• **DIRECTIONS FOR THIS TASK**
Below are lines of data; restate word for word those running from the line containing "SrTi(GeS3)3 | 2.47" to the line containing "With ML-r²SCAN, we obtain for ordered", inclusive, and no others.

• **EXTRACTED INFORMATION**
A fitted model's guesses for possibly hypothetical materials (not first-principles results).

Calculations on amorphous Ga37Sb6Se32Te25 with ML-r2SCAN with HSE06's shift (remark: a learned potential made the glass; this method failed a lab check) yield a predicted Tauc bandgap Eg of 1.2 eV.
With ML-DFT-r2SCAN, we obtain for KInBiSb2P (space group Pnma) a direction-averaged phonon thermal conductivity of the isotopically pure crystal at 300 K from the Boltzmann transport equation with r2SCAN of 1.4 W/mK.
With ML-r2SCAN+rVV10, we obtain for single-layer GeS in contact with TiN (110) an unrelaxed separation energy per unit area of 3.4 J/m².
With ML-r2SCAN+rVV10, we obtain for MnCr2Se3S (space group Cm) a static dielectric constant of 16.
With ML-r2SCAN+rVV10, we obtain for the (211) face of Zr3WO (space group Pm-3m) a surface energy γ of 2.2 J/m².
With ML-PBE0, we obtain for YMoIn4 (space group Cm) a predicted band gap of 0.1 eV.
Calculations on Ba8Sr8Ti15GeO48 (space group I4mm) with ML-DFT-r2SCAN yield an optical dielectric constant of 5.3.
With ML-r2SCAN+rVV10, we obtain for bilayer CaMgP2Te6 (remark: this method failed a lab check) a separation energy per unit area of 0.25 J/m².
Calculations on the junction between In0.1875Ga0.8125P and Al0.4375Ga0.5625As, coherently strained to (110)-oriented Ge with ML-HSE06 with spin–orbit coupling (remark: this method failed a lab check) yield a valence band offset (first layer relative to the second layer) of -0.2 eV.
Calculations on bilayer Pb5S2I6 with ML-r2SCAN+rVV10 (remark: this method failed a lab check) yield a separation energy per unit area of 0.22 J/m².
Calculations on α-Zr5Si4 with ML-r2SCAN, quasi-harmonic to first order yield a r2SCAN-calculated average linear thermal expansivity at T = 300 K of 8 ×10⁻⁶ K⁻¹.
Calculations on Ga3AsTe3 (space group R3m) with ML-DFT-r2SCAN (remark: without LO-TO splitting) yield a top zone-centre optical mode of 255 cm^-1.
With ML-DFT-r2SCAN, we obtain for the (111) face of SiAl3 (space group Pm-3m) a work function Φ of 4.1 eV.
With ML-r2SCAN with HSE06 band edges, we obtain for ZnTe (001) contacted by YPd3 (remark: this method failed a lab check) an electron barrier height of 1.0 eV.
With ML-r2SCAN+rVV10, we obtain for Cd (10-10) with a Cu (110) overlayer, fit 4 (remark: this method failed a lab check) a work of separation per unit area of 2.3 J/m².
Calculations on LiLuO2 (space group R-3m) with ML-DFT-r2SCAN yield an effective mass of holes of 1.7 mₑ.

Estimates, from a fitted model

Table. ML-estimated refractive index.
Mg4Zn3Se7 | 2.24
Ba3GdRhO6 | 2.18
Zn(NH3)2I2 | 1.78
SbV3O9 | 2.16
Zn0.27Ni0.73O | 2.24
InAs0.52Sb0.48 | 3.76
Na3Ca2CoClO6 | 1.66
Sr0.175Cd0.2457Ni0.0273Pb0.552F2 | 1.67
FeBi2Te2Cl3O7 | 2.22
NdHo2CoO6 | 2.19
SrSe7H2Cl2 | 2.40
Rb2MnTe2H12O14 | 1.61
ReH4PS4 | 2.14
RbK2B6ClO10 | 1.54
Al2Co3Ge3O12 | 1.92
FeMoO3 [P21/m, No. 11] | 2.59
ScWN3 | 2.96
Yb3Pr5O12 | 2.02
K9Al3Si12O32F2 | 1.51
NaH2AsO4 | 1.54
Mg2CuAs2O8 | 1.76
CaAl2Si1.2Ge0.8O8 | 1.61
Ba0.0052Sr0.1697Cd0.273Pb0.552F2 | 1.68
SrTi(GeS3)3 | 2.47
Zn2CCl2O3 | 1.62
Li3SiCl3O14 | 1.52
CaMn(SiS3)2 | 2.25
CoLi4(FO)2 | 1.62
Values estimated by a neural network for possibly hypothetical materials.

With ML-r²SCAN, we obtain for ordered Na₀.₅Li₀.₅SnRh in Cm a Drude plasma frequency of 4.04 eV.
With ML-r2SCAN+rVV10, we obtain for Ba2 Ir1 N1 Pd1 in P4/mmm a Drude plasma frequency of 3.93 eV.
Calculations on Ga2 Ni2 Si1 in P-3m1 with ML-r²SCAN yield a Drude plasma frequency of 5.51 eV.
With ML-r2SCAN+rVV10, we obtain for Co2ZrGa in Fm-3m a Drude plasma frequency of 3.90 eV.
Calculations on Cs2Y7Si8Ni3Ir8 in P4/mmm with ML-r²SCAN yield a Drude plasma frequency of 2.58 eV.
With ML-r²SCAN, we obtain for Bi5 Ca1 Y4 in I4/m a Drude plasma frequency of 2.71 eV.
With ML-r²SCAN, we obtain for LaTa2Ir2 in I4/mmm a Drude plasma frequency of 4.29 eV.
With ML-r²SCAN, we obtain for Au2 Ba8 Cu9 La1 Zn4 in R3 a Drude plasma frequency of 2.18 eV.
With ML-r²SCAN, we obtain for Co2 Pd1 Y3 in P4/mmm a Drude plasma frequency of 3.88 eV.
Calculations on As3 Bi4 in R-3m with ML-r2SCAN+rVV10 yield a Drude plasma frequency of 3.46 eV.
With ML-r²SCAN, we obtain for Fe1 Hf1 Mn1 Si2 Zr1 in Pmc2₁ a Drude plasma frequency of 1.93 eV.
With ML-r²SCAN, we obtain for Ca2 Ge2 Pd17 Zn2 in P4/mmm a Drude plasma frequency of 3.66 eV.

• **RESPONSE**
SrTi(GeS3)3 | 2.47
Zn2CCl2O3 | 1.62
Li3SiCl3O14 | 1.52
CaMn(SiS3)2 | 2.25
CoLi4(FO)2 | 1.62
Values estimated by a neural network for possibly hypothetical materials.

With ML-r²SCAN, we obtain for ordered Na₀.₅Li₀.₅SnRh in Cm a Drude plasma frequency of 4.04 eV.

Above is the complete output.